■ Required work ■
Copy out all of the data that follows, exactly as it appears.

Saved data entries:
--- START ---
{"formula": "amorphous HfO2 with 6.7 OH per nm²", "case": "surface Hf atom (bonded to 7 O; 2.6 Å below the adsorbate-free surface's top heavy atom) beside intact adsorbed Zr(NMe2)4, coverage 0.84 per nm²", "xc": "HSE06 ΔSCF on r2SCAN+rVV10 geometries", "remark": "its lab check passed, but had no case like this; one small patch, and a learned potential made the glass; at best metastable, as a reacted form is lower; a bond of the surface opens; less sure for a transition metal in a compound", "core-level Hf 4f7/2 binding-energy shift (relative to the substrate's own line) [eV]": 0.64}
{"formula": "aqueous-phase silicon–oxygen bond cleavage by HF in hydrogen silsesquioxane modeled as the SiH(OH)2–OSiH3 cluster", "case": "1 M etchant, 3 more waters treated explicitly, associative channel", "xc": "ωB97M-V/SMD//B3LYP-D4", "remark": "this method missed its lab check", "Gibbs energy barrier at 25 °C (largest rise from the reactants or any minimum reached first) [kJ/mol]": 53.9, "log10 of the Eyring rate per bond in s⁻¹ (25 °C, 1 mol/L of etchant)": 3.3, "log10 of the second-order Eyring rate constant per bond in L mol⁻¹ s⁻¹ (25 °C, dilute limit)": 3.3}
{"formula": "amorphous InGaZnO4 (a-InGaZnO4)", "case": "Ga atom (bonded to 4 O at 1.82 to 1.94 Å), pristine, quenched model 4", "xc": "r2SCAN with semicore states", "remark": "such values missed their lab check; a learned potential made the glass", "quadrupole coupling C_Q of ⁷¹Ga [MHz]": 26.8}
{"formula": "gas-phase reaction Mo(CO)5 + cyclo[NHSiH2NHSiH2] → MoH(cyclo[NSiH2NHSiH2])(CO)5", "case": "second reactant: a molecular model of a silazane ring of two Si; surface modeled: silicon nitride", "xc": "r2SCAN-D4//ωB97X-D3(BJ)", "remark": "not checked against measurements; a structure keeps a stray imaginary mode", "reaction enthalpy at 298 K [kJ/mol]": 28.7}
{"formula": "gas-phase ligand exchange between AlCl3 and AlI3 to form AlCl2I and AlClI2", "xc": "ωB97X-D3(BJ)", "reaction entropy at 298 K and 1 bar [J/(mol K)]": 20.9, "zero-point contribution to the reaction enthalpy [kJ/mol]": 0.0}
{"formula": "non-crystalline HfSiO4", "case": "reaction Si-O + H2 → Si-H + H-O of one molecule with one Si-O bond, at one 1.65 Å bond picked as typical, with the attacked Si bonded to 4 O, and the leaving O to 1 Si and 2 Hf at angles of 95° and 127° to the bond, before the molecule comes", "xc": "r2SCAN+rVV10", "remark": "a learned potential made the glass", "Bader charge of the attacked Si [e]": 3.23, "Bader charge of the leaving O [e]": -1.50}
{"formula": "Ge(100)-(2×1) surface made up of H–Ge–Ge–SH dimers with all SH groups on one side of the row", "case": "band of the Ge-H stretch of GeH bonded to three Ge (4 modes per cell), 1.3 nm² supercell", "xc": "r2SCAN+rVV10", "harmonic wavenumber (intensity-weighted mean) [cm-1]": 2072, "anharmonic wavenumber (Morse estimate) [cm-1]": 1991, "harmonic wavenumber with D in place of H [cm-1]": 1475}
{"formula": "cleavage of the Si–O bond by aqueous H2F3⁻ in the Si(OH)F2-OSiH3 cluster model of SiO2", "case": "1 M etchant, 3 more waters treated explicitly, associative channel", "xc": "PBE0-D3(BJ)/SMD//B3LYP-D4", "remark": "this method missed its lab check; in ωB97M-V/SMD it lies below a neighboring minimum, so is no barrier from that side", "Gibbs energy of the fourth transition state relative to the separated reactants (H transfer, 25 °C) [kJ/mol]": -11.0}
{"formula": "a-In–Ga–Zn–O with cation ratio In:Ga:Zn = 1:1:2", "case": "Zn atom (bonded to 4 O; 3.26 Å from the defect) at interstitial H (charge -1; as H on metal; nearest metals In at 1.8 Å, In at 1.9 Å, Zn at 2.2 Å, Zn at 2.9 Å and Zn at 3.2 Å)", "xc": "LAK on r2SCAN geometries", "remark": "such values missed their lab check; a learned potential made the glass; usually not the lowest form at this charge; includes a lasting rearrangement of the glass", "quadrupole coupling C_Q of ⁶⁷Zn [MHz]": 20.4}
{"formula": "cubic W", "sg": "#229", "case": "shear plane (112), shear direction [-1-11], remaining stresses zero", "xc": "r²SCAN", "stiffness of the softest long-wavelength acoustic wave (at 17.5% shear strain) [GPa]": 4.8}
{"formula": "zinc blende SiGe", "case": "pair made of an interstitial hydrogen atom and a tin atom occupying a germanium lattice site, ordered alloy, charge state -1, C_3v symmetry", "xc": "RPBE at r2SCAN's lattice", "remark": "the cell may be too small", "bond length H-Si (at the defect, 64-site cell, one k-point) [Å]": 1.607}
{"formula": "silyl-transfer reaction RhCl(PF3)2 + SiH4 → Rh(SiH3)(PF3)2 + HCl in the gas phase", "xc": "ωB97M-V//ωB97X-D3(BJ)", "remark": "not checked against measurements", "reaction enthalpy at 298 K [kJ/mol]": 39.5, "Gibbs energy of reaction at 100 °C and 1 bar [kJ/mol]": 37.2, "Gibbs energy of reaction at 200 °C and 1 bar [kJ/mol]": 36.1, "Gibbs energy of reaction at 300 °C and 1 bar [kJ/mol]": 34.9, "Gibbs energy of reaction at 400 °C and 1 bar [kJ/mol]": 33.5}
--- END ---
■ Solution to the problem ■
{"formula": "amorphous HfO2 with 6.7 OH per nm²", "case": "surface Hf atom (bonded to 7 O; 2.6 Å below the adsorbate-free surface's top heavy atom) beside intact adsorbed Zr(NMe2)4, coverage 0.84 per nm²", "xc": "HSE06 ΔSCF on r2SCAN+rVV10 geometries", "remark": "its lab check passed, but had no case like this; one small patch, and a learned potential made the glass; at best metastable, as a reacted form is lower; a bond of the surface opens; less sure for a transition metal in a compound", "core-level Hf 4f7/2 binding-energy shift (relative to the substrate's own line) [eV]": 0.64}
{"formula": "aqueous-phase silicon–oxygen bond cleavage by HF in hydrogen silsesquioxane modeled as the SiH(OH)2–OSiH3 cluster", "case": "1 M etchant, 3 more waters treated explicitly, associative channel", "xc": "ωB97M-V/SMD//B3LYP-D4", "remark": "this method missed its lab check", "Gibbs energy barrier at 25 °C (largest rise from the reactants or any minimum reached first) [kJ/mol]": 53.9, "log10 of the Eyring rate per bond in s⁻¹ (25 °C, 1 mol/L of etchant)": 3.3, "log10 of the second-order Eyring rate constant per bond in L mol⁻¹ s⁻¹ (25 °C, dilute limit)": 3.3}
{"formula": "amorphous InGaZnO4 (a-InGaZnO4)", "case": "Ga atom (bonded to 4 O at 1.82 to 1.94 Å), pristine, quenched model 4", "xc": "r2SCAN with semicore states", "remark": "such values missed their lab check; a learned potential made the glass", "quadrupole coupling C_Q of ⁷¹Ga [MHz]": 26.8}
{"formula": "gas-phase reaction Mo(CO)5 + cyclo[NHSiH2NHSiH2] → MoH(cyclo[NSiH2NHSiH2])(CO)5", "case": "second reactant: a molecular model of a silazane ring of two Si; surface modeled: silicon nitride", "xc": "r2SCAN-D4//ωB97X-D3(BJ)", "remark": "not checked against measurements; a structure keeps a stray imaginary mode", "reaction enthalpy at 298 K [kJ/mol]": 28.7}
{"formula": "gas-phase ligand exchange between AlCl3 and AlI3 to form AlCl2I and AlClI2", "xc": "ωB97X-D3(BJ)", "reaction entropy at 298 K and 1 bar [J/(mol K)]": 20.9, "zero-point contribution to the reaction enthalpy [kJ/mol]": 0.0}
{"formula": "non-crystalline HfSiO4", "case": "reaction Si-O + H2 → Si-H + H-O of one molecule with one Si-O bond, at one 1.65 Å bond picked as typical, with the attacked Si bonded to 4 O, and the leaving O to 1 Si and 2 Hf at angles of 95° and 127° to the bond, before the molecule comes", "xc": "r2SCAN+rVV10", "remark": "a learned potential made the glass", "Bader charge of the attacked Si [e]": 3.23, "Bader charge of the leaving O [e]": -1.50}
{"formula": "Ge(100)-(2×1) surface made up of H–Ge–Ge–SH dimers with all SH groups on one side of the row", "case": "band of the Ge-H stretch of GeH bonded to three Ge (4 modes per cell), 1.3 nm² supercell", "xc": "r2SCAN+rVV10", "harmonic wavenumber (intensity-weighted mean) [cm-1]": 2072, "anharmonic wavenumber (Morse estimate) [cm-1]": 1991, "harmonic wavenumber with D in place of H [cm-1]": 1475}
{"formula": "cleavage of the Si–O bond by aqueous H2F3⁻ in the Si(OH)F2-OSiH3 cluster model of SiO2", "case": "1 M etchant, 3 more waters treated explicitly, associative channel", "xc": "PBE0-D3(BJ)/SMD//B3LYP-D4", "remark": "this method missed its lab check; in ωB97M-V/SMD it lies below a neighboring minimum, so is no barrier from that side", "Gibbs energy of the fourth transition state relative to the separated reactants (H transfer, 25 °C) [kJ/mol]": -11.0}
{"formula": "a-In–Ga–Zn–O with cation ratio In:Ga:Zn = 1:1:2", "case": "Zn atom (bonded to 4 O; 3.26 Å from the defect) at interstitial H (charge -1; as H on metal; nearest metals In at 1.8 Å, In at 1.9 Å, Zn at 2.2 Å, Zn at 2.9 Å and Zn at 3.2 Å)", "xc": "LAK on r2SCAN geometries", "remark": "such values missed their lab check; a learned potential made the glass; usually not the lowest form at this charge; includes a lasting rearrangement of the glass", "quadrupole coupling C_Q of ⁶⁷Zn [MHz]": 20.4}
{"formula": "cubic W", "sg": "#229", "case": "shear plane (112), shear direction [-1-11], remaining stresses zero", "xc": "r²SCAN", "stiffness of the softest long-wavelength acoustic wave (at 17.5% shear strain) [GPa]": 4.8}
{"formula": "zinc blende SiGe", "case": "pair made of an interstitial hydrogen atom and a tin atom occupying a germanium lattice site, ordered alloy, charge state -1, C_3v symmetry", "xc": "RPBE at r2SCAN's lattice", "remark": "the cell may be too small", "bond length H-Si (at the defect, 64-site cell, one k-point) [Å]": 1.607}
{"formula": "silyl-transfer reaction RhCl(PF3)2 + SiH4 → Rh(SiH3)(PF3)2 + HCl in the gas phase", "xc": "ωB97M-V//ωB97X-D3(BJ)", "remark": "not checked against measurements", "reaction enthalpy at 298 K [kJ/mol]": 39.5, "Gibbs energy of reaction at 100 °C and 1 bar [kJ/mol]": 37.2, "Gibbs energy of reaction at 200 °C and 1 bar [kJ/mol]": 36.1, "Gibbs energy of reaction at 300 °C and 1 bar [kJ/mol]": 34.9, "Gibbs energy of reaction at 400 °C and 1 bar [kJ/mol]": 33.5}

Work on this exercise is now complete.